◆ **EXERCISE DIRECTIONS**
Look through the data and write out every line with the word "origin" in it.

(Stored items)
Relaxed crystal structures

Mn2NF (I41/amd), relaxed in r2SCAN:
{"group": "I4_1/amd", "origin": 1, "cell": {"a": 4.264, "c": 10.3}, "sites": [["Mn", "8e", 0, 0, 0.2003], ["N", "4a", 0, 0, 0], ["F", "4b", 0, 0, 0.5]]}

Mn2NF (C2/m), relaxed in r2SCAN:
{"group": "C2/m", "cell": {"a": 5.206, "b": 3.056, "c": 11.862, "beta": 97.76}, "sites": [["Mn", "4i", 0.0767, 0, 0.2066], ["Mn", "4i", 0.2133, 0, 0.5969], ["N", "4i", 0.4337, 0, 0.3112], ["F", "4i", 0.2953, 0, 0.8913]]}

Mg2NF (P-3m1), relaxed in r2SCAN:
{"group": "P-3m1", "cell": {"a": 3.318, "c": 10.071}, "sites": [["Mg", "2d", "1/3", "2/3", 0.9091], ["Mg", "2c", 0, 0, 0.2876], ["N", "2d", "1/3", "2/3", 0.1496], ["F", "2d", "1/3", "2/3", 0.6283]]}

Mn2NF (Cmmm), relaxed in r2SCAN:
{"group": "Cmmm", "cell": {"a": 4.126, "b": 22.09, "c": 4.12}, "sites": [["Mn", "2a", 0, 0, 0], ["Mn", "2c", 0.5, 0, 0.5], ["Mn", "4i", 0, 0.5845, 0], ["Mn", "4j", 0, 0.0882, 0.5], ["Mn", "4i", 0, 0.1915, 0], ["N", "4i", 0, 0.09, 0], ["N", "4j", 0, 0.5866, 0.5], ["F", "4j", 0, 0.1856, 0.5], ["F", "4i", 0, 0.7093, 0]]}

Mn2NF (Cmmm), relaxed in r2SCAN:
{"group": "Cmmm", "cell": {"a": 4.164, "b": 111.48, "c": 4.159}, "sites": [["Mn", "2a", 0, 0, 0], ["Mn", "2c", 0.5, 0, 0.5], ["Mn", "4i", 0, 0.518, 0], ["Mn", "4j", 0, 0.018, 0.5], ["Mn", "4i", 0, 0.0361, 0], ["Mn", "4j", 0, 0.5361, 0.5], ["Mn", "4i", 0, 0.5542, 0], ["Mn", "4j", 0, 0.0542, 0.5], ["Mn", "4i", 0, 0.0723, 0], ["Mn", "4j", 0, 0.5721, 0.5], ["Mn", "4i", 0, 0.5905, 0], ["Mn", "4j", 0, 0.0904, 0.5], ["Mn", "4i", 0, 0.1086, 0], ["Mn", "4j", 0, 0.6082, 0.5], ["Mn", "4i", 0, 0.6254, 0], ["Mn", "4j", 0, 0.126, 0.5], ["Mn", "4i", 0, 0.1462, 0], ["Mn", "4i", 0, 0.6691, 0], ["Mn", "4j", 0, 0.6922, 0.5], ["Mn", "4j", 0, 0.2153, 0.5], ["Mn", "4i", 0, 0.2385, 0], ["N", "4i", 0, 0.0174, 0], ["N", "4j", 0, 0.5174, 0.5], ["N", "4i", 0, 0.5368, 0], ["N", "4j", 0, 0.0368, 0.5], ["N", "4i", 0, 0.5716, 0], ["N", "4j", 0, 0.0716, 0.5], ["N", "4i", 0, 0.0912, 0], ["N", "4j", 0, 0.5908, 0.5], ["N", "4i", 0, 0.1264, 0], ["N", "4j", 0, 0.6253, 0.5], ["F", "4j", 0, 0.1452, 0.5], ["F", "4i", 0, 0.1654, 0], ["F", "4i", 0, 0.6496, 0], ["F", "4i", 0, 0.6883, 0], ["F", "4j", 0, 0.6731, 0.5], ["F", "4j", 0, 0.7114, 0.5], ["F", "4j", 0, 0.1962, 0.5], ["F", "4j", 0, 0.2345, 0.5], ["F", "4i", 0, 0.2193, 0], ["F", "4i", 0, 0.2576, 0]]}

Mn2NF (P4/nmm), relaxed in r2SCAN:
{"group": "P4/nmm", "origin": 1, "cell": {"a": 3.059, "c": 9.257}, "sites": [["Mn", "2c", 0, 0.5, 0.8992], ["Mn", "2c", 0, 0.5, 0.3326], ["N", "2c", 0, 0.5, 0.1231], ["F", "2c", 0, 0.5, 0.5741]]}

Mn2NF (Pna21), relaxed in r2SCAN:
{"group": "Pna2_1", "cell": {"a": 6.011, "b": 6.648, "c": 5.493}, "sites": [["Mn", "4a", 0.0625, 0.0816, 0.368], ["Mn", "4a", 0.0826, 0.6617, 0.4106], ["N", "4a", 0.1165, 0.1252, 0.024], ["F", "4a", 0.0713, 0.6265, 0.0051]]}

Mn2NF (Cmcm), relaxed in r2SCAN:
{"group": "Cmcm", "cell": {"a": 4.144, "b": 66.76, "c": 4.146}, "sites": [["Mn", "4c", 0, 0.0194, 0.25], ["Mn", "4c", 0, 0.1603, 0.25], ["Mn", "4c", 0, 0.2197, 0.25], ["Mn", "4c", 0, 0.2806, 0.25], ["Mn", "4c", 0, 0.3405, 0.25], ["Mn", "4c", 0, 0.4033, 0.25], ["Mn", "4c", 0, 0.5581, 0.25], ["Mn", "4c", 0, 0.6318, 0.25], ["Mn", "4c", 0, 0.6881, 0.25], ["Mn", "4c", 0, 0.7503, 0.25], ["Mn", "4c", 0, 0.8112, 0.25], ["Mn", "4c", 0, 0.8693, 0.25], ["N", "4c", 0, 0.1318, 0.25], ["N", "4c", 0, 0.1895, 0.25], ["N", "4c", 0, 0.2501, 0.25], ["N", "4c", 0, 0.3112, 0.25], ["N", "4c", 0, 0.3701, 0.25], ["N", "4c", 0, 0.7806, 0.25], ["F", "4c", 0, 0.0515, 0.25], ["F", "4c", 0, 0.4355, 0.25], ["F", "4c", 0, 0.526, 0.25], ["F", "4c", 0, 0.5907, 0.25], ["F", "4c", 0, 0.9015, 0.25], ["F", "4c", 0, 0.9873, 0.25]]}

◆ **ANSWER TO THIS TASK**
{"group": "I4_1/amd", "origin": 1, "cell": {"a": 4.264, "c": 10.3}, "sites": [["Mn", "8e", 0, 0, 0.2003], ["N", "4a", 0, 0, 0], ["F", "4b", 0, 0, 0.5]]}
{"group": "P4/nmm", "origin": 1, "cell": {"a": 3.059, "c": 9.257}, "sites": [["Mn", "2c", 0, 0.5, 0.8992], ["Mn", "2c", 0, 0.5, 0.3326], ["N", "2c", 0, 0.5, 0.1231], ["F", "2c", 0, 0.5, 0.5741]]}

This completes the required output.